» Problem requirements
Quote exactly and only this range of lines in the data below: the line that holds "r²SCAN predicts that monoclinic CoFe3" to the line that holds "r²SCAN predicts that tetragonal Ir5FeTi4", both included.

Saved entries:
::::

Computed values

compound & symmetry & system & functional & result & lab value \\
\hline
Ir3Se8 & R-3 & - & r²SCAN+rVV10 & D_calc 9.36 g cm⁻³; decomposition energy (negative if stable) -27 meV per atom; atomization energy per atom 4.40 eV/atom; DOS at E_F 0.38 per eV per atom & - \\
rock salt titanium monocarbide & Fm-3m, #225 & no spin & r²SCAN & D_calc 4.91 g cm⁻³; atomization energy per atom 7.13 eV/atom; DOS at E_F 0.124 per eV per atom & TiC (NaCl type, Fm-3m): cohesive energy = 7.33 eV per atom; TiC (face-centred cubic, Fm-3m): density = 4.93 g/cm³ (298 K) \\
Ir3Zn8 & C2/m & - & r²SCAN & D_calc 12.19 g cm⁻³; decomposition energy (negative if stable) 50 meV per atom; atomization energy per atom 3.23 eV/atom; DOS at E_F 0.24 per eV per atom & - \\
Ra5V3O12F & P63/m & - & r²SCAN+rVV10 & D_calc 6.32 g cm⁻³; decomposition energy (negative if stable) 16 meV per atom; atomization energy per atom 5.96 eV/atom & - \\
tetragonal spinel cadmium manganite & - & - & r²SCAN & D_calc 5.70 g cm⁻³; decomposition energy (negative if stable) -17 meV per atom; atomization energy per atom 4.57 eV/atom & - \\
BaHf4N6 & C2/m & - & r²SCAN & D_calc 9.35 g cm⁻³; decomposition energy (negative if stable) -13 meV per atom; atomization energy per atom 6.89 eV/atom & - \\
Y3Ni6Si5 & Immm & - & r²SCAN & D_calc 6.20 g cm⁻³; decomposition energy (negative if stable) 95 meV per atom; atomization energy per atom 5.28 eV/atom; DOS at E_F 0.61 per eV per atom & - \\
Ta3ScC4 & Cmmm, #65 & - & r²SCAN & D_calc 11.66 g cm⁻³; decomposition energy (negative if stable) -1 meV per atom; atomization energy per atom 8.10 eV/atom; DOS at E_F 0.26 per eV per atom & - \\
NaAs & P2_12_12_1, #19 & - & r²SCAN & D_calc 3.37 g cm⁻³; decomposition energy (negative if stable) -23 meV per atom; atomization energy per atom 2.49 eV/atom & - \\
CuCa11Sr4O16 & I4/mmm, #139 & - & r²SCAN0 & D_calc 4.03 g cm⁻³; decomposition energy (negative if stable) 95 meV per atom & - \\
zinc oxalate & P2_1/c, #14 & - & r²SCAN & D_calc 3.51 g cm⁻³; decomposition energy (negative if stable) 81 meV per atom; atomization energy per atom 5.32 eV/atom & - \\
Heusler GaNbRu2 & Fm-3m, #225 & - & r²SCAN & D_calc 10.38 g cm⁻³; decomposition energy (negative if stable) -202 meV per atom; atomization energy per atom 6.05 eV/atom; DOS at E_F 0.04 per eV per atom & - \\
Cu2SiTeSe2 & Imm2, #44 & - & r²SCAN & D_calc 5.44 g cm⁻³; decomposition energy (negative if stable) 25 meV per atom; atomization energy per atom 3.57 eV/atom & - \\
Mg2GeSe4 & I-4, #82 & - & r²SCAN+rVV10 & D_calc 4.02 g cm⁻³; decomposition energy (negative if stable) 66 meV per atom; atomization energy per atom 3.56 eV/atom & - \\
Al2WO6 & P42/mnm & - & r²SCAN+rVV10 & D_calc 6.44 g cm⁻³; decomposition energy (negative if stable) 1 meV per atom; atomization energy per atom 6.57 eV/atom & - \\
Ta12InGd3O36 & Cm, #8 & - & r²SCAN & D_calc 8.56 g cm⁻³; decomposition energy (negative if stable) 18 meV per atom; atomization energy per atom 7.25 eV/atom & - \\
strontium orthogermanate & Pna2_1, #33 & - & r²SCAN & D_calc 4.96 g cm⁻³; decomposition energy (negative if stable) -51 meV per atom; atomization energy per atom 5.44 eV/atom & - \\
HfZr2C2 & Fddd & - & r²SCAN & D_calc 8.27 g cm⁻³; decomposition energy (negative if stable) 3 meV per atom; atomization energy per atom 7.50 eV/atom; DOS at E_F 0.30 per eV per atom & - \\
K2GeAs2 & Ibam, #72 & - & r²SCAN+rVV10 & D_calc 3.31 g cm⁻³; decomposition energy (negative if stable) -25 meV per atom; atomization energy per atom 2.92 eV/atom & - \\
MoGaO4 & I4_1md, #109 & - & r²SCAN+U+rVV10 & D_calc 6.03 g cm⁻³; decomposition energy (negative if stable) 7 meV per atom & - \\
W2NbTaS8 & Pmm2, #25 & - & r²SCAN+D4 & D_calc 6.54 g cm⁻³; decomposition energy (negative if stable) 18 meV per atom; DOS at E_F 0.36 per eV per atom & - \\
Nb18Si6C5P & C2/m & no spin & r²SCAN & D_calc 7.23 g cm⁻³; atomization energy per atom 6.85 eV/atom; DOS at E_F 0.43 per eV per atom & - \\
Nb24GaLa7O72 & Cm, #8 & - & r²SCAN & D_calc 5.04 g cm⁻³; decomposition energy (negative if stable) 40 meV per atom; atomization energy per atom 6.79 eV/atom & - \\
MgTm2Ge2 & P4/mbm, #127 & - & r²SCAN & D_calc 7.90 g cm⁻³; decomposition energy (negative if stable) -24 meV per atom; DOS at E_F 0.24 per eV per atom & - \\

Computed values

r2SCAN+rVV10 gives K4Y3NpS8 (R-3m) an Y–S nearest-neighbor distance of 2.76 Å, a Np–S nearest-neighbor distance of 2.81 Å and a K–S nearest-neighbor distance of 3.14 Å.

r2SCAN+rVV10 gives tetragonal C8H9F8N4NiP (P4/nmm, #129) a C–H nearest-neighbor distance of 1.08 Å, a H–F nearest-neighbor distance of 1.12 Å, a C–N nearest-neighbor distance of 1.33 Å, a P–F nearest-neighbor distance of 1.61 Å and a Ni–F nearest-neighbor distance of 2.02 Å.

r²SCAN gives Cr2AsSe (P-6m2) a Cr–As nearest-neighbor distance of 2.59 Å and a Cr–Se nearest-neighbor distance of 2.66 Å.

r²SCAN predicts that monoclinic Pd8MnTe2 (C2/m, #12) has a Pd–Te nearest-neighbor distance of 2.61 Å and a Mn–Pd nearest-neighbor distance of 2.72 Å.

r²SCAN gives trigonal Ga2SrSi2 (P-3m1, #164) a Ga–Si nearest-neighbor distance of 2.49 Å and a Sr–Si nearest-neighbor distance of 3.19 Å.

r²SCAN gives V2GaN (R-3m) a V–N nearest-neighbor distance of 2.00 Å and a V–Ga nearest-neighbor distance of 2.73 Å.

r²SCAN predicts that HoAg2In (Fm-3m) has an Ag–In nearest-neighbor distance of 2.99 Å and a Ho–Ag nearest-neighbor distance of 2.99 Å.

r²SCAN predicts that monoclinic CoFe3 (C2/m, #12) has a Fe–Co nearest-neighbor distance of 2.44 Å and a nearest-neighbour Fe–Fe distance of 2.44 Å.

r²SCAN gives Sr5MgGa2 (I4/mcm) a nearest-neighbour Ga–Ga distance of 2.52 Å, a Sr–Ga nearest-neighbor distance of 3.37 Å and a Sr–Mg nearest-neighbor distance of 3.69 Å.

r²SCAN predicts that tetragonal Zn2Pt5Mg (I4/mmm, #139) has a Pt–Zn nearest-neighbor distance of 2.62 Å, a Mg–Pt nearest-neighbor distance of 2.79 Å and a nearest-neighbour Pt–Pt distance of 2.79 Å.

r²SCAN predicts that tetragonal Ir5FeTi4 (P4/mmm, #123) has a Ti–Ir nearest-neighbor distance of 2.61 Å and a Fe–Ir nearest-neighbor distance of 2.65 Å.

r²SCAN gives monoclinic Ag4Mg7Ba3 (C2/m, #12) a Mg–Ag nearest-neighbor distance of 2.82 Å and a Ba–Ag nearest-neighbor distance of 3.42 Å.

r2SCAN+rVV10 gives triclinic ScPSe3S (P-1, #2) a P–S nearest-neighbor distance of 2.01 Å, a P–Se nearest-neighbor distance of 2.21 Å and a Sc–S nearest-neighbor distance of 2.55 Å.

r²SCAN predicts that monoclinic ErHo2Rb3O6 (C2/m, #12) has an Er–O nearest-neighbor distance of 2.28 Å, a Ho–O nearest-neighbor distance of 2.30 Å and a Rb–O nearest-neighbor distance of 2.90 Å.

r²SCAN gives orthorhombic Y4GeCSb (Cmcm, #63) an Y–C nearest-neighbor distance of 2.37 Å, an Y–Ge nearest-neighbor distance of 3.02 Å and an Y–Sb nearest-neighbor distance of 3.06 Å.

r²SCAN gives Na2AgPS4 (Pmn21) a P–S nearest-neighbor distance of 2.04 Å, an Ag–S nearest-neighbor distance of 2.46 Å and a Na–S nearest-neighbor distance of 2.83 Å.

r2SCAN+rVV10 gives monoclinic C6H10S (C2/c, #15) a C–H nearest-neighbor distance of 1.08 Å and a C–S nearest-neighbor distance of 1.83 Å.

r²SCAN predicts that monoclinic Np2LiNa3N6 (C2/m, #12) has a Np–N nearest-neighbor distance of 1.97 Å, a Li–N nearest-neighbor distance of 2.32 Å and a Na–N nearest-neighbor distance of 2.45 Å.

r²SCAN predicts that orthorhombic Ir2CaGe4 (Pnma, #62) has an Ir–Ge nearest-neighbor distance of 2.52 Å and a Ca–Ge nearest-neighbor distance of 2.92 Å.

r2SCAN+rVV10 predicts that C16H12ClFO2S (P-1) has a C–H nearest-neighbor distance of 1.08 Å, a C–F nearest-neighbor distance of 1.35 Å, a C–O nearest-neighbor distance of 1.36 Å, a nearest-neighbour C–C distance of 1.38 Å, an O–S nearest-neighbor distance of 1.50 Å and a C–Cl nearest-neighbor distance of 1.74 Å.

r²SCAN gives tetragonal ZnFeHf2 (P4/mmm, #123) a Hf–Fe nearest-neighbor distance of 2.75 Å and a Hf–Zn nearest-neighbor distance of 2.86 Å.

r²SCAN gives monoclinic GaAuBa2 (P2_1/m, #11) an Au–Ga nearest-neighbor distance of 2.64 Å, a Ba–Au nearest-neighbor distance of 3.33 Å and a Ba–Ga nearest-neighbor distance of 3.35 Å.

r2SCAN+rVV10 predicts that orthorhombic UO2(NO3)2·6H2O (Cmc2_1, #36) has a H–O nearest-neighbor distance of 0.97 Å, a N–O nearest-neighbor distance of 1.22 Å and a U–O nearest-neighbor distance of 1.77 Å.

r2SCAN+U predicts that monoclinic Pu2ZnF8 (C2/m, #12) has a Zn–F nearest-neighbor distance of 1.91 Å and a Pu–F nearest-neighbor distance of 2.23 Å.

::::

» Exercise output
r²SCAN predicts that monoclinic CoFe3 (C2/m, #12) has a Fe–Co nearest-neighbor distance of 2.44 Å and a nearest-neighbour Fe–Fe distance of 2.44 Å.

r²SCAN gives Sr5MgGa2 (I4/mcm) a nearest-neighbour Ga–Ga distance of 2.52 Å, a Sr–Ga nearest-neighbor distance of 3.37 Å and a Sr–Mg nearest-neighbor distance of 3.69 Å.

r²SCAN predicts that tetragonal Zn2Pt5Mg (I4/mmm, #139) has a Pt–Zn nearest-neighbor distance of 2.62 Å, a Mg–Pt nearest-neighbor distance of 2.79 Å and a nearest-neighbour Pt–Pt distance of 2.79 Å.

r²SCAN predicts that tetragonal Ir5FeTi4 (P4/mmm, #123) has a Ti–Ir nearest-neighbor distance of 2.61 Å and a Fe–Ir nearest-neighbor distance of 2.65 Å.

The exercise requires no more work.